**TASK ITEM**: The lines to repeat are those below from the one containing "it = 0.19 eV" down to the one containing "[ML-r²SCAN with HSE06 band edges] Zn7P10", both included; reproduce them exactly and nothing else.

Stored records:
## MgHfY4Si3N12 (space group C2/m, #12)
ML-hybrid DFT (HSE06) results
estimated band gap with SOC: 2.63 eV

## Cu6PdPt2Br18 (space group C2/m)
ML-r2SCAN+rVV10 shifted to the HSE06 gap results
direct absorption onset at α = 1 μm⁻¹: 1.43 eV

## ZnMg5O6 (space group C2/m, #12), point defect N_{O}, in the growth that favours it most
ML-r2SCAN with HSE06 band edges results
remark: further charges may be stable
E_f(q = -1, E_F = E_VBM): 5.72 eV

## Th3Mg2Sb (space group R-3m, #166)
ML-DFT (r2SCAN) results
V/N: 29.0 Å3/atom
| compound | method | estimated first layer's gap [eV] |
|---|---|---|
| In0.25Al0.125Ga0.625As/AlAs on GaAs(001) | ML-HSE06 + spin-orbit coupling | 1.17 |
| Al₀.₄₃₇₅Ga₀.₅₆₂₅As₀.₄₃₇₅P₀.₅₆₂₅–In₀.₁₈₇₅Al₀.₈₁₂₅As₀.₈₇₅P₀.₁₂₅ heterointerface (substrate: GaAs(001)) | ML-HSE06 + spin-orbit coupling | 1.84 |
Ir3Cu/amorphous alumina interface by ML-r2SCAN (remark: a learned potential made the glass) → W_sep (unrelaxed) 1.5 J/m2
AgAl(SO4)2 in C2/m by ML-r2SCAN → modulus of rigidity 31 GPa
KBiPd2O4 in P4/nmm by ML-r2SCAN → conduction-band effective mass 0.7 m_0
Mg2PBr in R-3m, (0001) surface by ML-r2SCAN+rVV10 → surface energy σ 0.4 J/m2
EuCu9S10 in Imm2 by ML-r2SCAN → predicted band gap 0.0 eV
Mg2ZnTe3(11-1) surface in Cc by ML-r2SCAN+rVV10 → surface energy σ 0.5 J/m2
CaH2As2O7 in C2/c by ML-r2SCAN (remark: without LO-TO splitting) → top zone-centre optical mode 3241 1/cm
Se-Ge-Si-Sb glass (29 at.% Ge, 17 at.% Si and 11 at.% Sb, balance Se) by an ML model of a learned potential → density 4.2 g/cc
Ca5Si2N6 in C2/m, N-site C by ML-r2SCAN with HSE06 band edges (remark: further charges may be stable) → (0/-) acceptor level above the valence band 1.4 eV
Ti2NiPt in Pm by ML-r2SCAN → bare plasma frequency ωpl 3.0 eV
CaIr2Si2 in P3_221 by ML-r2SCAN (remark: without LO-TO splitting) → top zone-centre optical mode 523 1/cm
HfSnO4 in I4_1/amd by an ML model of an optimally tuned hybrid with spin-orbit coupling → predicted band gap 5.0 eV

Surrogate-model predictions for known or invented materials (not calculations):

[an ML model of the study of a defect (r²SCAN, against HSE06's band edges)] CuBe2GaTe4 (I-42m), interstitial H (remark: further charges may be stable): defect's formation energy in mid-gap, under the growth that favours it = 1.87 eV
[an ML model of the study of a defect (r²SCAN, against HSE06's band edges)] MgCdSi2P4 (I-4, tetragonal), Ag interstitial (remark: further charges may be stable): defect's formation energy in mid-gap, under the growth that favours it = 1.63 eV
[ML-r²SCAN with HSE06 band edges] Ca2V3Ga4SbO18 (C2/m, monoclinic), O self-interstitial, Δμ at the growth limit of lowest defect ΔHf (remark: further charges may be stable): formation energy with Fermi level in mid gap = 2.54 eV
[an ML model of the study of a defect (r²SCAN, against HSE06's band edges)] Ca2CrRe2O12 (P2_1, monoclinic), Cu interstitial (remark: further charges may be stable): defect's formation energy in mid-gap, under the growth that favours it = 0.41 eV
[ML-r²SCAN with HSE06 band edges] Bi2W2O9 (Pbcn), W vacancy, in the growth that favours it most (remark: further charges may be stable): formation energy with Fermi level in mid gap = 6.00 eV
[ML-r²SCAN with HSE06 band edges] C7H3Cl2NO (P-1, triclinic), O vacancy, Δμ at the growth limit of lowest defect ΔHf (remark: further charges may be stable): formation energy with Fermi level in mid gap = 1.09 eV
[ML-r²SCAN+rVV10 with HSE06 band edges] Ba2Ra2SrCdTe6 (P2_1, monoclinic), K replacing Ba, Δμ at the growth limit of lowest defect ΔHf (remark: further charges may be stable): formation energy with Fermi level in mid gap = -0.06 eV
[ML-r²SCAN+rVV10 with HSE06 band edges] ReRhSi3 (Pbcn), interstitial Rh, in the growth that favours it most (remark: further charges may be stable): formation energy with Fermi level in mid gap = 2.64 eV
[ML-r²SCAN with HSE06 band edges] Sr6CaHf(BO3)6 (R-3, rhombohedral), La replacing Sr, Δμ at the growth limit of lowest defect ΔHf (remark: further charges may be stable): formation energy with Fermi level in mid gap = -0.62 eV
[ML-r²SCAN with HSE06 band edges] BaAu2P4 (Fddd, orthorhombic), N replacing P, Δμ at the growth limit of lowest defect ΔHf (remark: further charges may be stable): formation energy with Fermi level in mid gap = 1.88 eV
[ML-r²SCAN with HSE06 band edges] Ba2MgO3 (Immm, orthorhombic), Ba vacancy, Δμ at the growth limit of lowest defect ΔHf (remark: further charges may be stable): formation energy with Fermi level in mid gap = 0.74 eV
[ML-r²SCAN+rVV10 with HSE06 band edges] K2AuP (Cmcm, orthorhombic), Cu interstitial, Δμ at the growth limit of lowest defect ΔHf (remark: further charges may be stable): formation energy with Fermi level in mid gap = 1.25 eV
[ML-r²SCAN with HSE06 band edges] Sr2SiO4 (Pnma, orthorhombic), H interstitial, Δμ at the growth limit of lowest defect ΔHf (remark: further charges may be stable): formation energy with Fermi level in mid gap = 1.03 eV
[ML-r²SCAN with HSE06 band edges] Bi3AsO7 (P-1), Nd on Bi's site, in the growth that favours it most (remark: further charges may be stable): formation energy with Fermi level in mid gap = 0.23 eV
[ML-r²SCAN with HSE06 band edges] SrCa2MgSi2O8 (P-3, trigonal), Ca vacancy, Δμ at the growth limit of lowest defect ΔHf (remark: further charges may be stable): formation energy with Fermi level in mid gap = -0.28 eV
[ML-r²SCAN+rVV10 with HSE06 band edges] Cr2VSe4 (C2/m, monoclinic), N interstitial, Δμ at the growth limit of lowest defect ΔHf (remark: further charges may be stable): formation energy with Fermi level in mid gap = 3.18 eV
[an ML model of the study of a defect (r²SCAN, against HSE06's band edges, with one trapped carrier's self-interaction removed)] Sc2Se3 (Fddd, orthorhombic), F replacing Se (remark: further charges may be stable): defect's formation energy in mid-gap, under the growth that favours it = 0.47 eV
[ML-r²SCAN with HSE06 band edges] MgGeO3 (Pbca), Fe on Ge's site, in the growth that favours it most (remark: further charges may be stable): formation energy with Fermi level in mid gap = 1.20 eV
[ML-r²SCAN with HSE06 band edges] Ge4Bi8Te5S15 (C2, monoclinic), Ge self-interstitial, Δμ at the growth limit of lowest defect ΔHf (remark: further charges may be stable): formation energy with Fermi level in mid gap = 0.61 eV
[an ML model of the study of a defect (r²SCAN, against HSE06's band edges)] MgZnSi2As4 (I-4, tetragonal), Li replacing Mg (remark: further charges may be stable): defect's formation energy in mid-gap, under the growth that favours it = 0.19 eV
[ML-r²SCAN with HSE06 band edges] Zn7P10 (Fdd2), O on P's site, in the growth that favours it most (remark: further charges may be stable): formation energy with Fermi level in mid gap = 1.68 eV
[ML-r²SCAN with HSE06 band edges] LaYO3 (Pnma, orthorhombic), F replacing O, Δμ at the growth limit of lowest defect ΔHf (remark: further charges may be stable): formation energy with Fermi level in mid gap = -0.75 eV
[ML-r²SCAN+rVV10 with HSE06 band edges] AgInGeO4 (I-4, tetragonal), Ag-on-In antisite defect, Δμ at the growth limit of lowest defect ΔHf (remark: further charges may be stable): formation energy with Fermi level in mid gap = 2.05 eV
[an ML model of the study of a defect (r²SCAN+rVV10, against HSE06's band edges)] Pb2Ti3O8 (C2/m, monoclinic), Nb replacing Ti (remark: further charges may be stable): defect's formation energy in mid-gap, under the growth that favours it = 0.32 eV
crystal & space group & theory & estimated band gap [eV] \\
\hline
LaI$_3$O$_9$ & P2$_1$/c & ML-r2SCAN & 4.04 \\
YbLi$_7$O$_4$ & Cm & ML-r2SCAN & 0.07 \\
Mn$_3$Ge$_{22}$Ir$_2$O$_{52}$ & P2 & ML-r²SCAN+U & 0.49 \\
PbSi$_{10}$N$_2$H$_8$Br$_2$ & C2/m & ML-r²SCAN+rVV10 & 1.91 \\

Q: What does ML-r2SCAN+rVV10 give for amorphous Ge43Si13Se44 (remark: a learned potential made the glass)?
A: The elastic modulus is 36.0 GPa.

A fitted model's guesses for possibly hypothetical materials (not first-principles results):

(1-20)-oriented CaGe4Te5 surface (No. 1)
functional: ML-r²SCAN+rVV10
E_surf: 0.4 J m⁻²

Output of a DFT surrogate for known or invented materials

When LaCrTeO6 (No. 163) (300 K) is calculated with ML-r2SCAN+U, the lattice heat diffusivity is 3.38 mm²/s.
formula  space group  case  theory  remark  result
Nb3Ge  Pm-3n  Nb and Ge on each other's sites, charge: 0  ML-r2SCAN  -  energy to exchange two nearby atoms 0.58 eV
Pm-3m TmMg(110) on Fm-3m CeO2(111)  -  -  ML-r²SCAN+rVV10 with HSE06 band edges  this method failed a lab check; 4f levels left out  electron barrier 0.71 eV
TcGaGe  Cmcm  -  ML-r2SCAN  -  mean electron effective mass 0.68 m_e
ZnMg2Ta2O8  C2/c  -  ML-r2SCAN  -  formation energy -2.88 eV/atom
VB2 on GaN(0001)  -  -  ML-r2SCAN  -  interface energy 1.79 J/m²
K6Sm3In2Sb3Te12S3  P21/c  -  ML-HSE06 with spin-orbit coupling  4f levels left out  predicted band gap 1.25 eV
GaTi4Te3  P63/mmc  -  ML-r2SCAN  -  phonon-limited resistivity at 300 K 74 μΩ cm
BrBiF6  R-3  (11-20) facet  ML-r2SCAN  -  ionization energy 8.26 eV
amorphous La35Sc29Si28Ta8 oxide  -  -  an ML model of a learned potential  -  density 4.90 g/cm³
Ge3Ir(MnO3)4  P-1  -  ML-r2SCAN  -  formation energy -1.75 eV/atom
Li5Cu2Fe5O12  Pbcm  -  ML-HSE06, on the structure from r²SCAN  -  electronic permittivity 4.80
K3LaO3  Imma  -  ML-r2SCAN  -  hole mass 3.4 m_e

Compound	Symmetry	Theory	Effective mass of holes [m0]
Ga4BaTe7	Pc	ML-r²SCAN+rVV10	0.84
Al3 N5 Ra3	P-1, no. 2	ML-r2SCAN	2.15
Cs1 Na1 Se4 Y2	P-6m2, no. 187	ML-r²SCAN+rVV10	0.98
C24H20CdN10O6	P-1, no. 2	ML-r²SCAN+rVV10	11.8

ML-r2SCAN meta-GGA gives Sr2PtH6 (Fm-3m) (at 300 K) a lattice contribution to the thermal diffusivity of 4.1 mm²/s.
ML-r2SCAN meta-GGA gives trigonal Sr2As2O5 (P-3, no. 147) (300 K) a lattice contribution to the thermal diffusivity of 0.80 mm²/s.
ML-r²SCAN+rVV10 gives monoclinic BaRuCl6 (C2/c, no. 15) (300 K) a lattice contribution to the thermal diffusivity of 0.61 mm²/s.
ML-r2SCAN meta-GGA predicts that K8NbIn2Te2O15 (P-1) (at 300 K) has a lattice contribution to the thermal diffusivity of 0.79 mm²/s.
ML-r2SCAN meta-GGA gives double perovskite Sr2YNbO6 (300 K) a lattice contribution to the thermal diffusivity of 1.19 mm²/s.
ML-r²SCAN+rVV10 predicts that tetragonal Cu2MgGeTe4 (I-42m, no. 121) (300 K) has a lattice contribution to the thermal diffusivity of 4.6 mm²/s.
ML-r2SCAN meta-GGA gives tetragonal Rb3B6O10Cl (I-4m2, no. 119) (300 K) a lattice contribution to the thermal diffusivity of 0.86 mm²/s.
ML-r2SCAN meta-GGA gives La3AcSc4O12 (Pm) (at 300 K) a lattice contribution to the thermal diffusivity of 1.54 mm²/s.
ML-r²SCAN+U predicts that trigonal RbMo(SO4)2 (P-3, no. 147) (300 K) has a lattice contribution to the thermal diffusivity of 0.74 mm²/s.
ML-r²SCAN+rVV10 predicts that RbCuDy2Se4 (I-4) (at 300 K) has a lattice contribution to the thermal diffusivity of 0.96 mm²/s.
ML-r2SCAN meta-GGA gives triclinic Mg2V2O7 (P-1, no. 2) (300 K) a lattice contribution to the thermal diffusivity of 0.94 mm²/s.
ML-r2SCAN meta-GGA predicts that NaCaAsO4 (P61) (at 300 K) has a lattice contribution to the thermal diffusivity of 0.76 mm²/s.
ML-r2SCAN meta-GGA predicts that monoclinic Ba2SiF8 (C2/m, no. 12) (300 K) has a lattice contribution to the thermal diffusivity of 0.67 mm²/s.
ML-r²SCAN+U predicts that monoclinic NaSmCuWO6 (P2_1, no. 4) (300 K) has a lattice contribution to the thermal diffusivity of 1.02 mm²/s.
ML-r2SCAN meta-GGA gives monoclinic TiCrCuB4O10 (P2_1/c, no. 14) (300 K) a lattice contribution to the thermal diffusivity of 1.46 mm²/s.
ML-r²SCAN+U predicts that triclinic AgCoAs2O7 (P-1, no. 2) (300 K) has a lattice contribution to the thermal diffusivity of 0.71 mm²/s.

A fitted model's guesses:

ML-r²SCAN+rVV10 with HSE06 band edges predicts that cubic BN(110) on a tetragonal SrO<sub>2</sub>(001) substrate has a valence band offset of BN with respect to SrO<sub>2</sub> of -1.61 eV.
ML-r²SCAN+rVV10 with HSE06 band edges predicts that Pca21 CoAsS(010) on I-4 ZnAl2Te4(100) has a valence band offset of CoAsS with respect to ZnAl<sub>2</sub>Te<sub>4</sub> of -0.04 eV.
ML-r²SCAN+rVV10 with HSE06 band edges predicts that I-42m Cu2ZnGeSe4(001) on I41/amd TbVO4(110) (remark: 4f levels left out) has a valence band offset of Cu<sub>2</sub>ZnGeSe<sub>4</sub> with respect to TbVO<sub>4</sub> of 3.77 eV.
ML-r²SCAN+rVV10 with HSE06 band edges predicts that monoclinic HgCdO<sub>2</sub>(100) on an orthorhombic BaTiO<sub>3</sub>(010) substrate has a valence band offset of HgCdO<sub>2</sub> with respect to BaTiO<sub>3</sub> of 0.45 eV.
ML-r²SCAN+rVV10 with HSE06 band edges gives orthorhombic SrCO<sub>3</sub>(101) on a rhombohedral RbHoO<sub>2</sub>(10-14) substrate (remark: 4f levels left out) a valence band offset of SrCO<sub>3</sub> with respect to RbHoO<sub>2</sub> of -1.44 eV.
ML-r²SCAN+rVV10 with HSE06 band edges gives cubic CuBr(111)A on a trigonal La<sub>2</sub>O<sub>2</sub>S(0001) substrate a valence band offset of CuBr with respect to La<sub>2</sub>O<sub>2</sub>S of 1.12 eV.
ML-r²SCAN+rVV10 with HSE06 band edges predicts that hexagonal WS<sub>2</sub>(0001) on a hexagonal BeO(10-10) substrate has a valence band offset of WS<sub>2</sub> with respect to BeO of 2.99 eV.
ML-r²SCAN+rVV10 with HSE06 band edges gives orthorhombic BaAu<sub>2</sub>P<sub>4</sub>(111) on a cubic InSb(110) substrate a valence band offset of BaAu<sub>2</sub>P<sub>4</sub> with respect to InSb of -0.20 eV.
ML-r²SCAN+rVV10 with HSE06 band edges predicts that hexagonal CdSe(10-10) on a tetragonal CuInSe<sub>2</sub>(110) substrate has a valence band offset of CdSe with respect to CuInSe<sub>2</sub> of -0.66 eV.
ML-r²SCAN+rVV10 with HSE06 band edges gives orthorhombic Ca<sub>3</sub>VN<sub>3</sub>(010) on a cubic Ge(111) substrate a valence band offset of Ca<sub>3</sub>VN<sub>3</sub> with respect to Ge of -0.95 eV.
ML-r²SCAN+rVV10 with HSE06 band edges predicts that cubic K<sub>2</sub>SnCl<sub>6</sub>(100) on a hexagonal WSe<sub>2</sub>(0001) substrate has a valence band offset of K<sub>2</sub>SnCl<sub>6</sub> with respect to WSe<sub>2</sub> of -2.03 eV.
ML-r²SCAN+rVV10 with HSE06 band edges predicts that Cmce BaSiN2(010) on Pm-3m SrTiO3(100) has a valence band offset of BaSiN<sub>2</sub> with respect to SrTiO<sub>3</sub> of 2.33 eV.
ML-r²SCAN+rVV10 with HSE06 band edges gives cubic LiZnP(110) on an orthorhombic ScAlO<sub>3</sub>(110) substrate a valence band offset of LiZnP with respect to ScAlO<sub>3</sub> of 3.56 eV.
ML-r²SCAN+rVV10 with HSE06 band edges gives rhombohedral B(10-11) on a tetragonal HfSiO<sub>4</sub>(100) substrate a valence band offset of B with respect to HfSiO<sub>4</sub> of 4.77 eV.
ML-r²SCAN+rVV10 with HSE06 band edges gives cubic KMgF<sub>3</sub>(100) on a cubic CdTe(100) substrate a valence band offset of KMgF<sub>3</sub> with respect to CdTe of -4.76 eV.
ML-r²SCAN+rVV10 with HSE06 band edges gives tetragonal PrSF(001) on a monoclinic Nb<sub>2</sub>O<sub>5</sub>(001) substrate (remark: 4f levels left out) a valence band offset of PrSF with respect to Nb<sub>2</sub>O<sub>5</sub> of 1.89 eV.
ML-r²SCAN+rVV10 with HSE06 band edges gives tetragonal BaWO<sub>4</sub>(001) on a tetragonal CuGaSe<sub>2</sub>(110) substrate a valence band offset of BaWO<sub>4</sub> with respect to CuGaSe<sub>2</sub> of -3.55 eV.
ML-r²SCAN+rVV10 with HSE06 band edges predicts that trigonal La<sub>2</sub>O<sub>3</sub>(0001) on a tetragonal HfO<sub>2</sub>(100) substrate has a valence band offset of La<sub>2</sub>O<sub>3</sub> with respect to HfO<sub>2</sub> of 0.38 eV.
ML-r²SCAN+rVV10 with HSE06 band edges predicts that rhombohedral InSe(0001) on a tetragonal HfO<sub>2</sub>(001) substrate, coincidence cell 2 has a valence band offset of InSe with respect to HfO<sub>2</sub> of 3.24 eV.
ML-r²SCAN+rVV10 with HSE06 band edges predicts that cubic LaN(100) on a tetragonal Cu<sub>2</sub>ZnSnS<sub>4</sub>(001) substrate, coincidence cell 3 has a valence band offset of LaN with respect to Cu<sub>2</sub>ZnSnS<sub>4</sub> of 0.03 eV.
ML-r²SCAN+rVV10 with HSE06 band edges gives cubic KBr(100) on a tetragonal PtS(101) substrate a valence band offset of KBr with respect to PtS of -2.37 eV.
ML-r²SCAN+rVV10 with HSE06 band edges predicts that cubic MgS(100) on a hexagonal SrAgP(10-14) substrate has a valence band offset of MgS with respect to SrAgP of -2.79 eV.
ML-r²SCAN+rVV10 with HSE06 band edges gives cubic RbI(100) on a CaTiSe<sub>3</sub>(100) [P4mm] substrate a valence band offset of RbI with respect to CaTiSe<sub>3</sub> of -1.12 eV.
ML-r²SCAN+rVV10 with HSE06 band edges gives orthorhombic GdScO<sub>3</sub>(100) on a rhombohedral SbI<sub>3</sub>(0001) substrate (remark: 4f levels left out) a valence band offset of GdScO<sub>3</sub> with respect to SbI<sub>3</sub> of -0.64 eV.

**RESPONSE AREA**:
[an ML model of the study of a defect (r²SCAN, against HSE06's band edges)] MgZnSi2As4 (I-4, tetragonal), Li replacing Mg (remark: further charges may be stable): defect's formation energy in mid-gap, under the growth that favours it = 0.19 eV
[ML-r²SCAN with HSE06 band edges] Zn7P10 (Fdd2), O on P's site, in the growth that favours it most (remark: further charges may be stable): formation energy with Fermi level in mid gap = 1.68 eV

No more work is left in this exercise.